ACTIVITY:
When you find the word "copper" in a line of the entries, please copy the whole line.
┄┄┄┄┄┄┄┄┄┄┄┄┄┄┄┄┄┄┄┄
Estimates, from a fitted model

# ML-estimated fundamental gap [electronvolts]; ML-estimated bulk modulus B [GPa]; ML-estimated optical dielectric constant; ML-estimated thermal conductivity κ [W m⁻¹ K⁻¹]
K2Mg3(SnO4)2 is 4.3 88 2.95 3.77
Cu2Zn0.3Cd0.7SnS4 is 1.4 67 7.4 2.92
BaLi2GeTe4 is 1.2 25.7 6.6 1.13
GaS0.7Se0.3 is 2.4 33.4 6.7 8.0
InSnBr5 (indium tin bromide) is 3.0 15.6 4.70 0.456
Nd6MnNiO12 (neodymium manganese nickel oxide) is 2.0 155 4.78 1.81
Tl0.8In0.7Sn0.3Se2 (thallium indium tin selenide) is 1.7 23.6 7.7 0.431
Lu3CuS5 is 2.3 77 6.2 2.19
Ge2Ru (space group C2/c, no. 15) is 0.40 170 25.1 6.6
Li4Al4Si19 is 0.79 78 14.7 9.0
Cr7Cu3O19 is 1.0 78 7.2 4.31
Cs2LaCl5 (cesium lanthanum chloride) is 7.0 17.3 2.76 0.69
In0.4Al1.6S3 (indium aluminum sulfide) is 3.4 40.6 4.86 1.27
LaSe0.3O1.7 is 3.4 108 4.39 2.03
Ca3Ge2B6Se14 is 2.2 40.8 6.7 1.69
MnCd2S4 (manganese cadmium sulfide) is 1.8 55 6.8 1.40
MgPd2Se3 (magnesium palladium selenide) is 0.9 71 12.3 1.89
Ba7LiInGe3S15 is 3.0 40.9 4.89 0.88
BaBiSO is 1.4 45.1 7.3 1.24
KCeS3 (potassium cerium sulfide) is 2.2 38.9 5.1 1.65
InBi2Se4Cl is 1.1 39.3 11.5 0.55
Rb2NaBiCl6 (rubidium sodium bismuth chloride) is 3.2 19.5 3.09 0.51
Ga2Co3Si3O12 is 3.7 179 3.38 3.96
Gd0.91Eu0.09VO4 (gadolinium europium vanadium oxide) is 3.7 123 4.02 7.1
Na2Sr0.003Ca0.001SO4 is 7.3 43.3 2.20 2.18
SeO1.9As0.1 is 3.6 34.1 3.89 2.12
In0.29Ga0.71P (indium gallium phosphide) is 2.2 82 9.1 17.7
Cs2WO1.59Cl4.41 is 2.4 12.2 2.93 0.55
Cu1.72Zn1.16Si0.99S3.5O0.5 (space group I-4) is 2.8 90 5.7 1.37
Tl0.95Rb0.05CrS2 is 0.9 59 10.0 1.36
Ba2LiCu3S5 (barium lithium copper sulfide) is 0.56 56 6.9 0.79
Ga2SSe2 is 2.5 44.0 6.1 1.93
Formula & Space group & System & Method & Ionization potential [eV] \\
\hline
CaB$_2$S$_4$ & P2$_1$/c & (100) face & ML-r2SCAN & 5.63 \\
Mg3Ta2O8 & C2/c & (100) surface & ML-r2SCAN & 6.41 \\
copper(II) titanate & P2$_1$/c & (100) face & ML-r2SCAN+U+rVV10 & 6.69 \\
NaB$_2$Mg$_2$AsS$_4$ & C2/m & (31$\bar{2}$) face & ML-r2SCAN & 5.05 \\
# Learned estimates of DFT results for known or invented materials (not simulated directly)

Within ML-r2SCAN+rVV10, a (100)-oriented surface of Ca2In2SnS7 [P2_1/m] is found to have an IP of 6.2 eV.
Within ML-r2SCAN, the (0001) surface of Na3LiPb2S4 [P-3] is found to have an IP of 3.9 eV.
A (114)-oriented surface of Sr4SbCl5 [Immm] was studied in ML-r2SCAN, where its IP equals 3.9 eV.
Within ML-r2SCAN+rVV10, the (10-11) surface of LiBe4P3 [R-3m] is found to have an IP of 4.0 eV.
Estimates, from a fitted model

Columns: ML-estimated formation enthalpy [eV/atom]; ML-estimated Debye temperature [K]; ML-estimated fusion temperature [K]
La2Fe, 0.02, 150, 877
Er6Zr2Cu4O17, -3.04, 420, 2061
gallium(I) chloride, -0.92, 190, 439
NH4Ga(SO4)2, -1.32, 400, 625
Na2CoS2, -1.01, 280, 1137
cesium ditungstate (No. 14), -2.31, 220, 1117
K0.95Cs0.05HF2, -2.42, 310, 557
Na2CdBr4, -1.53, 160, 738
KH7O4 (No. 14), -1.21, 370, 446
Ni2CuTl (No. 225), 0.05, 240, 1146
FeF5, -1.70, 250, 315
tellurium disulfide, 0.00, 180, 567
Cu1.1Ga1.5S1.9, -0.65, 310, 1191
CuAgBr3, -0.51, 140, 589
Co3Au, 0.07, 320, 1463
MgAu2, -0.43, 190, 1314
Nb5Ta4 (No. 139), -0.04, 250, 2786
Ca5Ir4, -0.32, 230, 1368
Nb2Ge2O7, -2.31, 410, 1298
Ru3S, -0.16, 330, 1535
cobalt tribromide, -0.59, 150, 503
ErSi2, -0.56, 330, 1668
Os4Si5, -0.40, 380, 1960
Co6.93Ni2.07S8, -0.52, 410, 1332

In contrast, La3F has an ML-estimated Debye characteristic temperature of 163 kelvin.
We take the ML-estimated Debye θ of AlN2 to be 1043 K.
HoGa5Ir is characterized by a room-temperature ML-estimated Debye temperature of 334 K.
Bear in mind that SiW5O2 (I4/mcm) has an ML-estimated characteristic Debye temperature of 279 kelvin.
┄┄┄┄┄┄┄┄┄┄┄┄┄┄┄┄┄┄┄┄
ANSWER SECTION:
Ba2LiCu3S5 (barium lithium copper sulfide) is 0.56 56 6.9 0.79
copper(II) titanate & P2$_1$/c & (100) face & ML-r2SCAN+U+rVV10 & 6.69 \\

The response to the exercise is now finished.